## [Problem details]
Exact copies of the records below are required.
======== Records supplied ========
{"compound": "KYAg10", "space_group": "P6/mmm", "system": "uniaxial [1-100] strain of +0.8%", "method": "GGA-PBEsol", "⟨ε_⊥⟩ [%]": -0.265}
{"compound": "CdZnS2", "space_group": "P3m1", "system": "+0.75% uniaxial strain along [1-100]", "method": "GGA-PBE", "⟨ε_⊥⟩ [%]": -0.233}
{"compound": "In2PAs", "space_group": "P3m1", "system": "-1% uniaxial strain along [0001]", "method": "GGA-PBEsol", "⟨ε_⊥⟩ [%]": 0.230}
{"compound": "BiFeO2S", "space_group": "P4mm", "system": "uniaxial [110] strain of +4.5%", "method": "GGA-PBE", "⟨ε_⊥⟩ [%]": -1.051}
{"compound": "ZrNbCN", "space_group": "R3m", "system": "uniaxial [11-20] strain of +1%", "method": "GGA-PBEsol", "⟨ε_⊥⟩ [%]": -0.256}
{"compound": "Hf2Ti2C3N", "space_group": "R-3m", "system": "uniaxial [0001] strain of -1.5%", "method": "GGA-PBE", "⟨ε_⊥⟩ [%]": 0.302}
{"compound": "YGe2SbTe5", "space_group": "P3m1", "system": "uniaxial [0001] strain of +2.4%", "method": "rev-vdW-DF2", "⟨ε_⊥⟩ [%]": -0.565}
{"compound": "SnCSi6", "space_group": "P-42m", "system": "uniaxial [001] strain of +1.5%", "method": "GGA-PBE", "⟨ε_⊥⟩ [%]": -0.411}
{"compound": "Sn3N4", "space_group": "P31c", "system": "uniaxial [1-100] strain of +1.2%", "method": "GGA-PBEsol", "⟨ε_⊥⟩ [%]": -0.395}
{"compound": "Fe2Co3Pt3", "space_group": "P-4m2", "system": "uniaxial [001] strain of -1.2%", "method": "GGA-PBE", "⟨ε_⊥⟩ [%]": 0.455}
{"compound": "Li3Cu3PAs", "space_group": "P3m1", "system": "uniaxial [1-100] strain of +2%", "method": "GGA-PBEsol", "⟨ε_⊥⟩ [%]": -0.653}
{"compound": "Ti2GaAl", "space_group": "P4/mmm", "system": "+3% uniaxial strain along [110]", "method": "GGA-PBE", "⟨ε_⊥⟩ [%]": -0.869}
{"compound": "HfPt2Se6", "space_group": "P-3m1", "system": "+1% uniaxial strain along [1-100]", "method": "PBE+D3(BJ)", "⟨ε_⊥⟩ [%]": -0.305}
{"compound": "Al4P3As", "space_group": "R3m", "system": "uniaxial [1-100] strain of -2%", "method": "GGA-PBE", "⟨ε_⊥⟩ [%]": 0.508}
{"compound": "Sr2HfNbO6", "space_group": "P4/mmm", "system": "+1.5% uniaxial strain along [001]", "method": "GGA-PBE", "⟨ε_⊥⟩ [%]": -0.285}
{"compound": "rutile-type IrO2", "system": "uniaxial [110] strain of -1%", "method": "r²SCAN", "⟨ε_⊥⟩ [%]": 0.170}
{"compound": "MnSnNP", "space_group": "P3m1", "system": "uniaxial [1-100] strain of +0.5%", "method": "GGA-PBEsol", "⟨ε_⊥⟩ [%]": -0.121}
{"compound": "K2MoCl3Br3", "space_group": "R3m", "system": "uniaxial [0001] strain of -1.5%", "method": "GGA-PBE", "⟨ε_⊥⟩ [%]": 0.439}
{"compound": "In3GaSb4", "space_group": "R3m", "system": "uniaxial [0001] strain of +2.25%", "method": "GGA-PBE", "⟨ε_⊥⟩ [%]": -0.478}
{"compound": "MgZnO2", "space_group": "P4mm", "system": "uniaxial [001] strain of -0.75%", "method": "GGA-PBEsol", "⟨ε_⊥⟩ [%]": 0.238}
{"compound": "CaMg2Sb2", "space_group": "P-3m1", "system": "-1% uniaxial strain along [11-20]", "method": "GGA-PBE", "⟨ε_⊥⟩ [%]": 0.261}
{"compound": "ScCu2InO4", "space_group": "P-3m1", "system": "uniaxial [1-100] strain of +1%", "method": "GGA-PBE", "⟨ε_⊥⟩ [%]": -0.235}
{"compound": "alpha-Si3N4", "space_group": "P31c", "system": "-1% uniaxial strain along [11-20]", "method": "GGA-PBEsol", "⟨ε_⊥⟩ [%]": 0.258}
{"compound": "CrFePd6", "space_group": "I4mm", "system": "+0.75% uniaxial strain along [110]", "method": "DFT-LDA", "remark": "doubtful: the cells may be in different spin or electronic states, so their differences needn't come from the stated change", "⟨ε_⊥⟩ [%]": 0.472}
{"compound": "Sr2Y2CP2", "space_group": "P-6m2", "system": "uniaxial [1-100] strain of +3%", "method": "GGA-PBEsol", "⟨ε_⊥⟩ [%]": -1.063}
{"compound": "VTiCN", "space_group": "R3m", "system": "+2.4% uniaxial strain along [0001]", "method": "r²SCAN", "⟨ε_⊥⟩ [%]": -0.480}
{"compound": "ScAlN2", "space_group": "P3m1", "system": "-2.4% uniaxial strain along [11-20]", "method": "GGA-PBEsol", "⟨ε_⊥⟩ [%]": 0.883}
{"compound": "InGa4As5", "space_group": "R3m", "system": "-0.8% uniaxial strain along [1-100]", "method": "GGA-PBE", "⟨ε_⊥⟩ [%]": 0.189}
{"compound": "Ti4MoN5", "space_group": "R-3m", "system": "+1.5% uniaxial strain along [0001]", "method": "GGA-PBEsol", "⟨ε_⊥⟩ [%]": -0.449}
{"compound": "BaMn2Sb2", "space_group": "I4/mmm", "system": "uniaxial [110] strain of +1.2%", "method": "GGA-PBEsol", "remark": "not the ground state", "⟨ε_⊥⟩ [%]": -0.449}
{"compound": "InGaNAs", "space_group": "P3m1", "system": "+2.4% uniaxial strain along [1-100]", "method": "GGA-PBEsol", "⟨ε_⊥⟩ [%]": -0.733}
{"compound": "Fe2SeTe", "space_group": "P-6m2", "system": "uniaxial [1-100] strain of -3%", "method": "GGA-PBEsol", "⟨ε_⊥⟩ [%]": 0.881}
========
## [Exercise solution]
{"compound": "KYAg10", "space_group": "P6/mmm", "system": "uniaxial [1-100] strain of +0.8%", "method": "GGA-PBEsol", "⟨ε_⊥⟩ [%]": -0.265}
{"compound": "CdZnS2", "space_group": "P3m1", "system": "+0.75% uniaxial strain along [1-100]", "method": "GGA-PBE", "⟨ε_⊥⟩ [%]": -0.233}
{"compound": "In2PAs", "space_group": "P3m1", "system": "-1% uniaxial strain along [0001]", "method": "GGA-PBEsol", "⟨ε_⊥⟩ [%]": 0.230}
{"compound": "BiFeO2S", "space_group": "P4mm", "system": "uniaxial [110] strain of +4.5%", "method": "GGA-PBE", "⟨ε_⊥⟩ [%]": -1.051}
{"compound": "ZrNbCN", "space_group": "R3m", "system": "uniaxial [11-20] strain of +1%", "method": "GGA-PBEsol", "⟨ε_⊥⟩ [%]": -0.256}
{"compound": "Hf2Ti2C3N", "space_group": "R-3m", "system": "uniaxial [0001] strain of -1.5%", "method": "GGA-PBE", "⟨ε_⊥⟩ [%]": 0.302}
{"compound": "YGe2SbTe5", "space_group": "P3m1", "system": "uniaxial [0001] strain of +2.4%", "method": "rev-vdW-DF2", "⟨ε_⊥⟩ [%]": -0.565}
{"compound": "SnCSi6", "space_group": "P-42m", "system": "uniaxial [001] strain of +1.5%", "method": "GGA-PBE", "⟨ε_⊥⟩ [%]": -0.411}
{"compound": "Sn3N4", "space_group": "P31c", "system": "uniaxial [1-100] strain of +1.2%", "method": "GGA-PBEsol", "⟨ε_⊥⟩ [%]": -0.395}
{"compound": "Fe2Co3Pt3", "space_group": "P-4m2", "system": "uniaxial [001] strain of -1.2%", "method": "GGA-PBE", "⟨ε_⊥⟩ [%]": 0.455}
{"compound": "Li3Cu3PAs", "space_group": "P3m1", "system": "uniaxial [1-100] strain of +2%", "method": "GGA-PBEsol", "⟨ε_⊥⟩ [%]": -0.653}
{"compound": "Ti2GaAl", "space_group": "P4/mmm", "system": "+3% uniaxial strain along [110]", "method": "GGA-PBE", "⟨ε_⊥⟩ [%]": -0.869}
{"compound": "HfPt2Se6", "space_group": "P-3m1", "system": "+1% uniaxial strain along [1-100]", "method": "PBE+D3(BJ)", "⟨ε_⊥⟩ [%]": -0.305}
{"compound": "Al4P3As", "space_group": "R3m", "system": "uniaxial [1-100] strain of -2%", "method": "GGA-PBE", "⟨ε_⊥⟩ [%]": 0.508}
{"compound": "Sr2HfNbO6", "space_group": "P4/mmm", "system": "+1.5% uniaxial strain along [001]", "method": "GGA-PBE", "⟨ε_⊥⟩ [%]": -0.285}
{"compound": "rutile-type IrO2", "system": "uniaxial [110] strain of -1%", "method": "r²SCAN", "⟨ε_⊥⟩ [%]": 0.170}
{"compound": "MnSnNP", "space_group": "P3m1", "system": "uniaxial [1-100] strain of +0.5%", "method": "GGA-PBEsol", "⟨ε_⊥⟩ [%]": -0.121}
{"compound": "K2MoCl3Br3", "space_group": "R3m", "system": "uniaxial [0001] strain of -1.5%", "method": "GGA-PBE", "⟨ε_⊥⟩ [%]": 0.439}
{"compound": "In3GaSb4", "space_group": "R3m", "system": "uniaxial [0001] strain of +2.25%", "method": "GGA-PBE", "⟨ε_⊥⟩ [%]": -0.478}
{"compound": "MgZnO2", "space_group": "P4mm", "system": "uniaxial [001] strain of -0.75%", "method": "GGA-PBEsol", "⟨ε_⊥⟩ [%]": 0.238}
{"compound": "CaMg2Sb2", "space_group": "P-3m1", "system": "-1% uniaxial strain along [11-20]", "method": "GGA-PBE", "⟨ε_⊥⟩ [%]": 0.261}
{"compound": "ScCu2InO4", "space_group": "P-3m1", "system": "uniaxial [1-100] strain of +1%", "method": "GGA-PBE", "⟨ε_⊥⟩ [%]": -0.235}
{"compound": "alpha-Si3N4", "space_group": "P31c", "system": "-1% uniaxial strain along [11-20]", "method": "GGA-PBEsol", "⟨ε_⊥⟩ [%]": 0.258}
{"compound": "CrFePd6", "space_group": "I4mm", "system": "+0.75% uniaxial strain along [110]", "method": "DFT-LDA", "remark": "doubtful: the cells may be in different spin or electronic states, so their differences needn't come from the stated change", "⟨ε_⊥⟩ [%]": 0.472}
{"compound": "Sr2Y2CP2", "space_group": "P-6m2", "system": "uniaxial [1-100] strain of +3%", "method": "GGA-PBEsol", "⟨ε_⊥⟩ [%]": -1.063}
{"compound": "VTiCN", "space_group": "R3m", "system": "+2.4% uniaxial strain along [0001]", "method": "r²SCAN", "⟨ε_⊥⟩ [%]": -0.480}
{"compound": "ScAlN2", "space_group": "P3m1", "system": "-2.4% uniaxial strain along [11-20]", "method": "GGA-PBEsol", "⟨ε_⊥⟩ [%]": 0.883}
{"compound": "InGa4As5", "space_group": "R3m", "system": "-0.8% uniaxial strain along [1-100]", "method": "GGA-PBE", "⟨ε_⊥⟩ [%]": 0.189}
{"compound": "Ti4MoN5", "space_group": "R-3m", "system": "+1.5% uniaxial strain along [0001]", "method": "GGA-PBEsol", "⟨ε_⊥⟩ [%]": -0.449}
{"compound": "BaMn2Sb2", "space_group": "I4/mmm", "system": "uniaxial [110] strain of +1.2%", "method": "GGA-PBEsol", "remark": "not the ground state", "⟨ε_⊥⟩ [%]": -0.449}
{"compound": "InGaNAs", "space_group": "P3m1", "system": "+2.4% uniaxial strain along [1-100]", "method": "GGA-PBEsol", "⟨ε_⊥⟩ [%]": -0.733}
{"compound": "Fe2SeTe", "space_group": "P-6m2", "system": "uniaxial [1-100] strain of -3%", "method": "GGA-PBEsol", "⟨ε_⊥⟩ [%]": 0.881}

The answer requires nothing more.